EXERCISE DESCRIPTION | Among the entries that follow, the required portion opens with the line containing "Cd(0001) on LaGaO3(120)" and closes with the line containing "We ran ML-r2SCAN on ordered". Give that portion again exactly, and nothing else.

* * *

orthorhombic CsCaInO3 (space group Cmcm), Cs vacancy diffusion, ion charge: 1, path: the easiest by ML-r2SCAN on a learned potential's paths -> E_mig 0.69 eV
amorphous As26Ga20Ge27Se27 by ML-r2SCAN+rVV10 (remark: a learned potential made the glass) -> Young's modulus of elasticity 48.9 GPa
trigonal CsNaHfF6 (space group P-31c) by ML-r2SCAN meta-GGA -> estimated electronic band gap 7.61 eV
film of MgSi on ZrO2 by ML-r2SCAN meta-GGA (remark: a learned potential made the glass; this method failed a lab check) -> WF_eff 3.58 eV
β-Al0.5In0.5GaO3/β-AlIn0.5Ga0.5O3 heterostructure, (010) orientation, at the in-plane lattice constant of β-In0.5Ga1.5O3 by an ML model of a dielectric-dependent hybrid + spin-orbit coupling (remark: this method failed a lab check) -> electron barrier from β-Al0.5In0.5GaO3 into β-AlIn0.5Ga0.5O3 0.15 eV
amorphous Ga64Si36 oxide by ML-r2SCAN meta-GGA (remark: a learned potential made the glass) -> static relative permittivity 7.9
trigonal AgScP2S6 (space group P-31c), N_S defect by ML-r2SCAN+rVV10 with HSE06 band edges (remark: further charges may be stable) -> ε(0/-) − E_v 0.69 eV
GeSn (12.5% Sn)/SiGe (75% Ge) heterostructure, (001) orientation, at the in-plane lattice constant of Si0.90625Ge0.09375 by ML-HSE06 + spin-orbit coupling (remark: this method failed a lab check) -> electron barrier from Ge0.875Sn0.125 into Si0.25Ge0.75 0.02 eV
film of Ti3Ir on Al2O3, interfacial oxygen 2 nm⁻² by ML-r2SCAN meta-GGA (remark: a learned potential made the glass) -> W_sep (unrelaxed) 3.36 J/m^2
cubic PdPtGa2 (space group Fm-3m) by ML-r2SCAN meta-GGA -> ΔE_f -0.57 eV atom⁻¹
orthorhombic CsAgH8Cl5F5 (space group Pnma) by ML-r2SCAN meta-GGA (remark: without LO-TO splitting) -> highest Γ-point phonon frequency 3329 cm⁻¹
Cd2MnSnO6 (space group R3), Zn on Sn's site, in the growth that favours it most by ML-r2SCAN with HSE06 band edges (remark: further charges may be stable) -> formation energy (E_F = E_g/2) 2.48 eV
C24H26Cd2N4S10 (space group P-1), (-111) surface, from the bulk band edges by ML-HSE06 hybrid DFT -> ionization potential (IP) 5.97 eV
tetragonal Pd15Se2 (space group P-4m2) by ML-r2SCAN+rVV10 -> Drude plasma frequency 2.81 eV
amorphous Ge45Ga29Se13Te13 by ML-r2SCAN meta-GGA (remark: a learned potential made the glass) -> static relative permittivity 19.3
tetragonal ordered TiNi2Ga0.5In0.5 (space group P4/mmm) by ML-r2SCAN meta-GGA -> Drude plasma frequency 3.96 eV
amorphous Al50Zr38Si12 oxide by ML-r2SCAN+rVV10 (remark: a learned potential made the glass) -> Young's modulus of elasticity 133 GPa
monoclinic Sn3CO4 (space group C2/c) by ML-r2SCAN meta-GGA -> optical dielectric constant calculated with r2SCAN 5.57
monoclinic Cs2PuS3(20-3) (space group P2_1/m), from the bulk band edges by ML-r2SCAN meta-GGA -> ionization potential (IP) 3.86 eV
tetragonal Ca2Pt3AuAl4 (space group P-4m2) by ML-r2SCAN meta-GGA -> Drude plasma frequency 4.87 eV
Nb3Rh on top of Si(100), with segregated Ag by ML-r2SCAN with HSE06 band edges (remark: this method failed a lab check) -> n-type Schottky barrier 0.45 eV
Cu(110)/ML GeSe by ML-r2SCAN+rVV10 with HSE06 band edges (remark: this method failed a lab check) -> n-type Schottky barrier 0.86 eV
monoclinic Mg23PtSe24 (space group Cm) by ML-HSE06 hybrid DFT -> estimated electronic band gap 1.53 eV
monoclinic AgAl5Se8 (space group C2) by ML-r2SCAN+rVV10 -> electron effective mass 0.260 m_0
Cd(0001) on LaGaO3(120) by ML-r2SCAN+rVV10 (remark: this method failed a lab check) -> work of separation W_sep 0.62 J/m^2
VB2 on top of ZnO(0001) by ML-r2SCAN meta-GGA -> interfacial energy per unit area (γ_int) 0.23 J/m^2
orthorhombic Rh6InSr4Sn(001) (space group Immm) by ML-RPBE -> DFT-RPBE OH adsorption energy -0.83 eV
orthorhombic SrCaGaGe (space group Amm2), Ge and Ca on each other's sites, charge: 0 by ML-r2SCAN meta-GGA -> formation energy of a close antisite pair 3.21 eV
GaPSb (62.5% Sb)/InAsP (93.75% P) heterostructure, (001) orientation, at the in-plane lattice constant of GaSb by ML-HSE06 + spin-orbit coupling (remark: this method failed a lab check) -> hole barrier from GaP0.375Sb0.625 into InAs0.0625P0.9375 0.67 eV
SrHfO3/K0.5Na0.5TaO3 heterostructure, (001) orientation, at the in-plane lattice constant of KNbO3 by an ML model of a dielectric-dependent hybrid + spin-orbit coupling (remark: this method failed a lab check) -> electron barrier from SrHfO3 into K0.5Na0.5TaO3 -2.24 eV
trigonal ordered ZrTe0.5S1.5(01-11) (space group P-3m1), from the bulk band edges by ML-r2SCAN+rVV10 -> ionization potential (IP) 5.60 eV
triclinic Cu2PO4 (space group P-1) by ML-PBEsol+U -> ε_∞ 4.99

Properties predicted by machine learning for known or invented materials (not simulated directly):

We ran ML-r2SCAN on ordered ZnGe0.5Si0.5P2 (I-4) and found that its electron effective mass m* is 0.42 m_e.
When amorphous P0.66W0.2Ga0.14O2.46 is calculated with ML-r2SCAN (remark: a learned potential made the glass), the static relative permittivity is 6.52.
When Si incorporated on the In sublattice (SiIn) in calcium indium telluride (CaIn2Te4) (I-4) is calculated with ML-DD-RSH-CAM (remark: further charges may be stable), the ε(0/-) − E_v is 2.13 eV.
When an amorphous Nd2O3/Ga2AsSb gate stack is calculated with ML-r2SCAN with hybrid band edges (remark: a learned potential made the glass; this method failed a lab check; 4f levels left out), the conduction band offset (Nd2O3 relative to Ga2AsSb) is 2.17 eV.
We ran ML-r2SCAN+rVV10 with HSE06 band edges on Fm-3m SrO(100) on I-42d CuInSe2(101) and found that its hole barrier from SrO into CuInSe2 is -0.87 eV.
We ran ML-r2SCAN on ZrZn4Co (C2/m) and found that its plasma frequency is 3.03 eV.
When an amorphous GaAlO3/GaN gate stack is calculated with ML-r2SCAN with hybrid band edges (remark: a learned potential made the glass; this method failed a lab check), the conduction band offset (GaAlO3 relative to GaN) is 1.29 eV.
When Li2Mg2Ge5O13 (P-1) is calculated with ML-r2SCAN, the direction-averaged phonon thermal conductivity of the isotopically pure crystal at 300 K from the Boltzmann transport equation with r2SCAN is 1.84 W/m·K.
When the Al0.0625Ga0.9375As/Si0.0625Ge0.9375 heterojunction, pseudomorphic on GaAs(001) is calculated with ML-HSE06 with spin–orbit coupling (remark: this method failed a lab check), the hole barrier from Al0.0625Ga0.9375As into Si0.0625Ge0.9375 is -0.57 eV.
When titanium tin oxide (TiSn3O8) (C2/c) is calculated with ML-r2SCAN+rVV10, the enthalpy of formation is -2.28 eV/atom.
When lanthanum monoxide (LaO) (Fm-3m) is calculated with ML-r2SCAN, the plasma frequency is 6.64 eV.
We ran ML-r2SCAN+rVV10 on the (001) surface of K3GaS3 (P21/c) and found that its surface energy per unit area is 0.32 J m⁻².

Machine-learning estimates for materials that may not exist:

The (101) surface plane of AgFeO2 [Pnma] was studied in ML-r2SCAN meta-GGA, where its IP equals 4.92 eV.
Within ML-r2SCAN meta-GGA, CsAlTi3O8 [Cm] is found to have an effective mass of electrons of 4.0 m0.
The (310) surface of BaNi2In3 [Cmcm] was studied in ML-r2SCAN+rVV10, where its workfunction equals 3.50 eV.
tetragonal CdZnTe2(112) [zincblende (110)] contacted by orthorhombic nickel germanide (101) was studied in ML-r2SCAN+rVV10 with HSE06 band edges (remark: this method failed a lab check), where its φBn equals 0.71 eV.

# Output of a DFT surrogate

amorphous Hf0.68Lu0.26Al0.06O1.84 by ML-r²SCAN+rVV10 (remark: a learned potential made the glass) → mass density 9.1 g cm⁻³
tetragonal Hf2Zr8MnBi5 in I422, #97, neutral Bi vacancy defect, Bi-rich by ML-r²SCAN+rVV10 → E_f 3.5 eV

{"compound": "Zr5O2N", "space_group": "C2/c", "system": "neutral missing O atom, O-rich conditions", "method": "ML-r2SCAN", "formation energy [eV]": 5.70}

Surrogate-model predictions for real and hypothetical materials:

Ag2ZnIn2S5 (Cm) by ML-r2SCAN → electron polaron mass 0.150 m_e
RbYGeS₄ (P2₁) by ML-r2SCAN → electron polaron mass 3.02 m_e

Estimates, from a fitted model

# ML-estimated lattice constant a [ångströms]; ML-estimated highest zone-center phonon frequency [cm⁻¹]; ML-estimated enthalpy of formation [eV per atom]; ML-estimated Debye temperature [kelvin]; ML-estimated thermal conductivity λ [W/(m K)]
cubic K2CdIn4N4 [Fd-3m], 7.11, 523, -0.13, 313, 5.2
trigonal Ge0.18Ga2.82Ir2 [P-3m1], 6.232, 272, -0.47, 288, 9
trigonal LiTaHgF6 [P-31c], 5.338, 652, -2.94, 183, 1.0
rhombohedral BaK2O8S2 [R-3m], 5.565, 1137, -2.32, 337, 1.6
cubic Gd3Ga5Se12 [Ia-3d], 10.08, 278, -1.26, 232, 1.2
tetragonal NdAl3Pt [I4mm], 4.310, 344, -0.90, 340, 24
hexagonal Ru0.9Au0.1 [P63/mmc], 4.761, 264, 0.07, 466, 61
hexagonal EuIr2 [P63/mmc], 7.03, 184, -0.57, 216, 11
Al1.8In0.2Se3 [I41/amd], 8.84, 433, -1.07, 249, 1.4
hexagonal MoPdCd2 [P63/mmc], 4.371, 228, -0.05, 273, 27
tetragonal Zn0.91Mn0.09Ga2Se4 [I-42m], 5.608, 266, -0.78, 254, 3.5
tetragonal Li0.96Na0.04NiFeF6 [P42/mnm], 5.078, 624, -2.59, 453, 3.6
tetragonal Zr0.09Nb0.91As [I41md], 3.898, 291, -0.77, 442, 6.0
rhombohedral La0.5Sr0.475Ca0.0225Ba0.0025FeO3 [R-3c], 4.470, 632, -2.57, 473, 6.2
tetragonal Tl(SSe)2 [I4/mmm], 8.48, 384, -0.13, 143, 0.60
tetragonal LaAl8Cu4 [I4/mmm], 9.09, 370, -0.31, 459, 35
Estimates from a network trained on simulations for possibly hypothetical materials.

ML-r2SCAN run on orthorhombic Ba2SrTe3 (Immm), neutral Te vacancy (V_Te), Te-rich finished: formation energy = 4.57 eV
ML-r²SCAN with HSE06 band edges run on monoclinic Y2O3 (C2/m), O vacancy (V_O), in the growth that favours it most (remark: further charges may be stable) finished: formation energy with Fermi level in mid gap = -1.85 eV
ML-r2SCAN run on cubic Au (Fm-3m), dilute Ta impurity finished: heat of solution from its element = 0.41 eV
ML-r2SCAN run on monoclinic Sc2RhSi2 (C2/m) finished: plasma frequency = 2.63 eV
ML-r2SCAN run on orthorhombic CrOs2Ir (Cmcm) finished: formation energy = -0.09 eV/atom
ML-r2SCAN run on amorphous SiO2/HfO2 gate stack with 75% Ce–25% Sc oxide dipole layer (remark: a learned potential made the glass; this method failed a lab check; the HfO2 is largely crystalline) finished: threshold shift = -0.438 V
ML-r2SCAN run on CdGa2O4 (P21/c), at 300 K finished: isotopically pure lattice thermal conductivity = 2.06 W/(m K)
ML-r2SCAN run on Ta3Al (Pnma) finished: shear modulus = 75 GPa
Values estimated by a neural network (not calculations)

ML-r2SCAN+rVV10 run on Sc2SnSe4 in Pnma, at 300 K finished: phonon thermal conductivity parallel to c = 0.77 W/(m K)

* * *

EXERCISE ANSWER |
Cd(0001) on LaGaO3(120) by ML-r2SCAN+rVV10 (remark: this method failed a lab check) -> work of separation W_sep 0.62 J/m^2
VB2 on top of ZnO(0001) by ML-r2SCAN meta-GGA -> interfacial energy per unit area (γ_int) 0.23 J/m^2
orthorhombic Rh6InSr4Sn(001) (space group Immm) by ML-RPBE -> DFT-RPBE OH adsorption energy -0.83 eV
orthorhombic SrCaGaGe (space group Amm2), Ge and Ca on each other's sites, charge: 0 by ML-r2SCAN meta-GGA -> formation energy of a close antisite pair 3.21 eV
GaPSb (62.5% Sb)/InAsP (93.75% P) heterostructure, (001) orientation, at the in-plane lattice constant of GaSb by ML-HSE06 + spin-orbit coupling (remark: this method failed a lab check) -> hole barrier from GaP0.375Sb0.625 into InAs0.0625P0.9375 0.67 eV
SrHfO3/K0.5Na0.5TaO3 heterostructure, (001) orientation, at the in-plane lattice constant of KNbO3 by an ML model of a dielectric-dependent hybrid + spin-orbit coupling (remark: this method failed a lab check) -> electron barrier from SrHfO3 into K0.5Na0.5TaO3 -2.24 eV
trigonal ordered ZrTe0.5S1.5(01-11) (space group P-3m1), from the bulk band edges by ML-r2SCAN+rVV10 -> ionization potential (IP) 5.60 eV
triclinic Cu2PO4 (space group P-1) by ML-PBEsol+U -> ε_∞ 4.99

Properties predicted by machine learning for known or invented materials (not simulated directly):

We ran ML-r2SCAN on ordered ZnGe0.5Si0.5P2 (I-4) and found that its electron effective mass m* is 0.42 m_e.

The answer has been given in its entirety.